Look through the listing below and write out exactly the lines from the line with "a-Hf15.4Si13.7Nb3.6O67.3 | ML-r2SCAN+rVV10" to the line with "SiH3I (P21/c) |", both included, and no others.

——

# Predictions of a model fitted to DFT for materials that may not exist

Calculations on monoclinic Mn₂AuN in P2₁/m, No. 11 with ML-r²SCAN yield a ΔH_f of -0.44 eV atom⁻¹.
Calculations on tetragonal ZnIn₂Mo₃O₁₃ in I4/mmm, No. 139 with ML-r2SCAN+rVV10 yield an incompressibility of 103 GPa.
With ML-r²SCAN, we obtain for K2HfF6 in P42/mnm an ε(0) of 5.72.
Calculations on non-crystalline Sc₂O₃/La₂O₃-doped SiO₂ (9.5 mol% Sc₂O₃ and 2.2 mol% La₂O₃) with ML-HSE06 (remark: a learned potential made the glass) yield a predicted band gap including tail states of 5.81 eV.
Calculations on Zn15Pb2Ga13Si2As32 in P-4 with ML-HSE06 yield a ΔH_f of -0.30 eV atom⁻¹.
With ML-r²SCAN, we obtain for SrZnSnS4 in Ama2 an electronic dielectric constant of 5.04.
Calculations on a V₃Pd/BeTe(110) Schottky junction with ML-r2SCAN with HSE06 band edges (remark: this method failed a lab check) yield a Schottky barrier height for electrons of 1.60 eV.
Calculations on monoclinic LaCrSe₃ in P2₁/c, No. 14 with ML-r2SCAN+D4 yield an incompressibility of 67 GPa.
With ML-LDA, we obtain for monoclinic LiLaScTaO₆ in Pc, No. 7 a ΔH_f of -3.45 eV atom⁻¹.
With ML-r2SCAN+rVV10, we obtain for a (010) slab of orthorhombic K₂SnBi in Pbcm, No. 57 a surface energy per unit area of 0.30 J/m2.
With ML-r2SCAN+U, we obtain for rhombohedral In₂CrVO₆ in R3, No. 146 a CBM effective mass of 2.51 m_e.
With ML-r²SCAN, we obtain for LiIn3P2S2 in Fmm2 a CBM effective mass of 0.172 m_e.
Calculations on double-layer AlSiSe₃ with ML-r2SCAN+rVV10 (remark: this method failed a lab check) yield a work of separation of 0.246 J/m2.
Calculations on triclinic Fr₂YAgF₆ in P1, No. 1 with ML-r²SCAN yield a predicted E_g of 3.60 eV.
Calculations on an Yb/c-BN(001) Schottky junction with ML-r2SCAN with HSE06 band edges (remark: this method failed a lab check) yield a Schottky barrier height for electrons of 3.42 eV.
With ML-r2SCAN with HSE06 band edges, we obtain for a Li dopant on a Cd site in rhombohedral ordered Cd₀.₈Zn₀.₂S in R3m, No. 160 (at the chemical potential limit most favorable to the defect) (remark: further charges may be stable) a formation energy with the Fermi level at midgap of 0.23 eV.
With ML-r²SCAN, we obtain for orthorhombic SrCu₃Sb₂ in Imma, No. 74 an incompressibility of 66 GPa.
Calculations on trigonal Ba₃Ga₃NbGe₂O₁₄ in P321, No. 150 with ML-r2SCANh (remark: without LO-TO splitting) yield a highest phonon wavenumber at q = 0 (without LO–TO splitting) of 853 cm-1.
Calculations on a-Mg₀.₈Lu₀.₂O₁.₁ deposited on 1L WSe₂ with ML-r2SCAN with hybrid band edges (remark: a learned potential made the glass; this method failed a lab check) yield an electron barrier height of 2.40 eV.
Calculations on the InAs₁₋ₓPₓ (x = 0.875)–In₀.₁₈₇₅Ga₀.₈₁₂₅As₀.₅₆₂₅P₀.₄₃₇₅ heterointerface grown on Zn₀.₁₂₅Mg₀.₈₇₅Se(110) with ML-HSE06 + SOC (remark: this method failed a lab check) yield a conduction band lineup (In₀.₁₈₇₅Ga₀.₈₁₂₅As₀.₅₆₂₅P₀.₄₃₇₅ measured from InAs₀.₁₂₅P₀.₈₇₅) of -0.09 eV.
Calculations on non-crystalline Se₇₆Sn₁₄Ge₁₀ with ML-r2SCAN+rVV10 (remark: a learned potential made the glass) yield a mass density ρ_m of 4.52 g/cm3.
Calculations on orthorhombic Ti₆Zn₁₇Cu₁₉Au₂ in Fmmm, No. 69 with ML-r²SCAN yield a G-modulus of 54 GPa.
Calculations on amorphous Si61La26Sc13 oxynitride with 23% N with an ML model of a learned potential yield a ρ_mass of 3.90 g/cm3.
Calculations on a neutral vacancy on the O sublattice in cubic Sr₂Pt₂O₇ in Fd-3m, No. 227 (O-rich limit) with ML-r²SCAN yield a formation energy E_f of 0.80 eV.
Calculations on the 1L Bi₂Te₃/CuZn(110) interface with ML-r2SCAN+rVV10 with HSE06 band edges (remark: this method failed a lab check) yield a Schottky barrier height for electrons of -0.78 eV.
Calculations on tetragonal Ca₇V₆Ga₂B₂C in I4/mmm, No. 139 with ML-r²SCAN yield a plasma energy ħω_p of 1.81 eV.
Calculations on the SnSc–a-Al₂O₃ interface with ML-r²SCAN (remark: a learned potential made the glass; this method failed a lab check) yield an effective work function of 3.58 eV.
Calculations on triclinic Mg₁₁Zn(NO₃)₂(OH)₁₄F₈ in P1, No. 1 with ML-HSE06 yield a predicted E_g of 4.68 eV.
With ML-r²SCAN, we obtain for a (100) slab of tetragonal PbTe₃ in P4/nmm, No. 129 a workfunction of 4.72 eV.
Calculations on Na3VO3S in R3c with ML-r²SCAN yield an electronic dielectric constant of 3.05.
With ML-r²SCAN, we obtain for tetragonal Sr₂CuPdO₄ in P4/mmm, No. 123 a G-modulus of 58 GPa.
With ML-PBEsol+U, we obtain for orthorhombic Ba₃Mn₂O₇ in Fmmm, No. 69 (remark: without LO-TO splitting) a highest phonon wavenumber at q = 0 (without LO–TO splitting) of 645 cm-1.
Surrogate-model predictions (not first-principles results):

HfSn on top of GaN (10-10) | ML-DFT-r2SCAN | specific interface energy γi: -0.18 J/m^2
a-SiO2/(Tb,C)Ox/a-HfO2 (Tb:C = 75:25 in the interlayer) | ML-DFT-r2SCAN (remark: a learned potential made the glass; this method failed a lab check; the HfO2 is largely crystalline) | ΔVt: -0.401 V
cubic In2MgPt2Sn6Ti (#225) | ML-r2SCAN+rVV10 | estimated band-gap energy: 0.00 eV
amorphous La33Mg31Ti22Hf14 oxide | ML-DFT-r2SCAN (remark: a learned potential made the glass) | total dielectric constant (electronic + ionic): 20.4
monolayer Bi2Te3 on NbSe2 | ML-r2SCAN+rVV10 | work of separation without relaxation: 0.28 J/m^2
SrZrO3/PbSnO3 heterojunction, (001) orientation, at the in-plane lattice constant of SrZr0.5Hf0.5O3 | an ML model of a dielectric-dependent hybrid + spin-orbit coupling (remark: this method failed a lab check) | valence-band offset (SrZrO3 minus PbSnO3): -1.02 eV
bilayer Ni2AsTe2 | ML-r2SCAN+rVV10 (remark: this method failed a lab check) | W_sep: 0.379 J/m^2
SnS (100) covered by cubic LaAlO3 (110) | ML-r2SCAN+rVV10 (remark: this method failed a lab check) | ideal work of separation: 0.48 J/m^2
orthorhombic AuBa4O6Rb (#63) | ML-DFT-r2SCAN | average electron effective mass: 1.72 m_0
ScAg4 (I4/m) | ML-DFT-r2SCAN | free-carrier plasma frequency: 4.35 eV
a-Si30.7Al3.8O62.2N3.3 | ML-r2SCAN+rVV10 (remark: a learned potential made the glass) | ΔE_form: -2.86 eV per atom
a-GeSiTe (atomic ratio Ge:Si:Te = 25:14:61) | ML-r2SCAN with HSE06's shift (remark: a learned potential made the glass; this method failed a lab check) | estimated Tauc gap energy ET: 0.67 eV
ZrGe2 on top of Ga2AsP (110) | ML-DFT-r2SCAN | specific interface energy γi: 0.60 J/m^2
a-Hf15.4Si13.7Nb3.6O67.3 | ML-r2SCAN+rVV10 (remark: a learned potential made the glass) | modulus of elasticity: 92 GPa
NiSi (001) covered by ZrSi2 (021), coincidence cell 4 | ML-r2SCAN+rVV10 (remark: this method failed a lab check) | ideal work of separation: 2.70 J/m^2
film of largely disordered Y3Ta on a-ZrO2, with 2 O/nm² at the interface | ML-DFT-r2SCAN (remark: a learned potential made the glass) | ideal work of separation with unrelaxed surfaces: 4.94 J/m^2
tetragonal sodium bismuth tetrafluoride (NaBiF4) (#123), (001)-oriented surface, from the bulk band edges | ML-DFT-HSE06 | ionization potential (IP): 7.01 eV
orthorhombic bismuth orthoniobate (BiNbO4) (#52) | ML-HSE06+D3 | estimated band-gap energy: 4.31 eV
rhombohedral BeH14Mg2Rb6Sr (#160) | ML-DFT-r2SCAN | effective mass (holes): 2.09 m_0
Cu (111) on matlockite-structured LaOBr (001) | ML-r2SCAN+rVV10 with HSE06 band edges | n-SBH: 1.54 eV
CdSeTe (Te fraction 0.1875)/GaSb heterojunction, (001) orientation, at the in-plane lattice constant of CdSe0.8125Te0.1875 | ML-HSE06 + spin-orbit coupling (remark: this method failed a lab check) | valence-band offset (CdSe0.8125Te0.1875 minus GaSb): -1.20 eV
Ni2(SO3)(SO4) (Cm) | ML-DFT-r2SCAN (remark: without LO-TO splitting) | highest optical phonon frequency at Γ: 1198 cm^-1
monoclinic GeSc3Si2 (#11) | ML-DFT-r2SCAN | ΔEf: -0.84 eV per atom
monoclinic lithium hexatitanate (Li2Ti6O13) (#12), Cl_O | ML-r2SCAN with HSE06 band edges (remark: further charges may be stable) | (+/0) donor level above the valence band: 3.93 eV
SiH3I (P21/c) | ML-r2SCAN and r2SCAN+rVV10 | electronic contribution to the dielectric constant: 3.10
YTaO4 (001) on a hexagonal MoTe2 (0001) substrate, coincidence cell 2 | ML-r2SCAN+rVV10 with HSE06 band edges | valence-band offset (YTaO4 minus MoTe2): -3.33 eV
P6222 TaGe2(10-10) on I-42d CuBS2(101) | ML-r2SCAN+rVV10 (remark: this method failed a lab check) | ideal work of separation: 1.86 J/m^2
AlGaP (Al fraction 0.75)/AlGaAs (Al fraction 0.8125) heterojunction, (001) orientation, at the in-plane lattice constant of AlP | ML-HSE06 + spin-orbit coupling (remark: this method failed a lab check) | valence-band offset (Al0.75Ga0.25P minus Al0.8125Ga0.1875As): -0.67 eV
InGaSb (In fraction 0.25)/In0.1875Al0.125Ga0.6875Sb heterojunction, (001) orientation, at the in-plane lattice constant of In0.5Ga0.5Sb | ML-HSE06 + spin-orbit coupling (remark: this method failed a lab check) | conduction-band offset (In0.1875Al0.125Ga0.6875Sb minus In0.25Ga0.75Sb): 0.15 eV
Pm-3m LaSn3(110) on I4/mmm Y2BiO2(103) | ML-r2SCAN+rVV10 (remark: this method failed a lab check) | ideal work of separation: 1.07 J/m^2
amorphous Si47Al37Ti16 oxide | ML-r2SCAN with HSE06's shift (remark: a learned potential made the glass; this method failed a lab check) | estimated Tauc gap energy ET: 4.48 eV
I41/amd Sn(110) on Pnma Ca3AsN(100) | ML-r2SCAN+rVV10 with HSE06 band edges (remark: this method failed a lab check) | n-SBH: 1.09 eV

——

## RESPONSE AREA:
a-Hf15.4Si13.7Nb3.6O67.3 | ML-r2SCAN+rVV10 (remark: a learned potential made the glass) | modulus of elasticity: 92 GPa
NiSi (001) covered by ZrSi2 (021), coincidence cell 4 | ML-r2SCAN+rVV10 (remark: this method failed a lab check) | ideal work of separation: 2.70 J/m^2
film of largely disordered Y3Ta on a-ZrO2, with 2 O/nm² at the interface | ML-DFT-r2SCAN (remark: a learned potential made the glass) | ideal work of separation with unrelaxed surfaces: 4.94 J/m^2
tetragonal sodium bismuth tetrafluoride (NaBiF4) (#123), (001)-oriented surface, from the bulk band edges | ML-DFT-HSE06 | ionization potential (IP): 7.01 eV
orthorhombic bismuth orthoniobate (BiNbO4) (#52) | ML-HSE06+D3 | estimated band-gap energy: 4.31 eV
rhombohedral BeH14Mg2Rb6Sr (#160) | ML-DFT-r2SCAN | effective mass (holes): 2.09 m_0
Cu (111) on matlockite-structured LaOBr (001) | ML-r2SCAN+rVV10 with HSE06 band edges | n-SBH: 1.54 eV
CdSeTe (Te fraction 0.1875)/GaSb heterojunction, (001) orientation, at the in-plane lattice constant of CdSe0.8125Te0.1875 | ML-HSE06 + spin-orbit coupling (remark: this method failed a lab check) | valence-band offset (CdSe0.8125Te0.1875 minus GaSb): -1.20 eV
Ni2(SO3)(SO4) (Cm) | ML-DFT-r2SCAN (remark: without LO-TO splitting) | highest optical phonon frequency at Γ: 1198 cm^-1
monoclinic GeSc3Si2 (#11) | ML-DFT-r2SCAN | ΔEf: -0.84 eV per atom
monoclinic lithium hexatitanate (Li2Ti6O13) (#12), Cl_O | ML-r2SCAN with HSE06 band edges (remark: further charges may be stable) | (+/0) donor level above the valence band: 3.93 eV
SiH3I (P21/c) | ML-r2SCAN and r2SCAN+rVV10 | electronic contribution to the dielectric constant: 3.10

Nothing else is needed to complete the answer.